* [EXERCISE PROMPT] Set all of the entries down again precisely as they are written.

* [EXERCISE MATERIAL]
■ ■ ■

According to GGA-PBE, the (110) surface of Ti2GaAl in P4/mmm (8.0 Å film) has a γ$_{surf}$ of 1.6 J/m2.
According to r2SCAN+D3(BJ), the point defect $\mathrm{S_{Sb}}$ (site 5 of 5) in ordered In$_{0.2}$Al$_{0.8}$Sb in Cm (1 in 15) (remark: doubtful) has a net magnetic moment of the simulation cell (spin only) of 0.122 μ_B and a highest spin moment of any atom of 0.027 μ_B.
According to r²SCAN, the point defect $\mathrm{S_{P}}$ (site 2 of 2) in TiP-type hafnium monophosphide in P6$_3$/mmc (1 in 16) has a ΔE$_{sub}$ of 0.0 eV.
According to PET-OMat-S+D3(BJ) (machine-learned potential), Bi2Se2S in P2/m has a mixing energy relative to Bi$_2$S$_3$ and Bi$_2$Se$_3$ in the R$\bar{3}$m structure of 11.60 meV/atom.
At the GGA-PBEsol level, ordered In$_{0.5}$Ga$_{0.5}$Sb$_{0.5}$As$_{0.5}$(11$\bar{2}$0) in P3m1 (8.5 Å film) shows an EA of 3.9 eV.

■ ■ ■

* [REPLY]
According to GGA-PBE, the (110) surface of Ti2GaAl in P4/mmm (8.0 Å film) has a γ$_{surf}$ of 1.6 J/m2.
According to r2SCAN+D3(BJ), the point defect $\mathrm{S_{Sb}}$ (site 5 of 5) in ordered In$_{0.2}$Al$_{0.8}$Sb in Cm (1 in 15) (remark: doubtful) has a net magnetic moment of the simulation cell (spin only) of 0.122 μ_B and a highest spin moment of any atom of 0.027 μ_B.
According to r²SCAN, the point defect $\mathrm{S_{P}}$ (site 2 of 2) in TiP-type hafnium monophosphide in P6$_3$/mmc (1 in 16) has a ΔE$_{sub}$ of 0.0 eV.
According to PET-OMat-S+D3(BJ) (machine-learned potential), Bi2Se2S in P2/m has a mixing energy relative to Bi$_2$S$_3$ and Bi$_2$Se$_3$ in the R$\bar{3}$m structure of 11.60 meV/atom.
At the GGA-PBEsol level, ordered In$_{0.5}$Ga$_{0.5}$Sb$_{0.5}$As$_{0.5}$(11$\bar{2}$0) in P3m1 (8.5 Å film) shows an EA of 3.9 eV.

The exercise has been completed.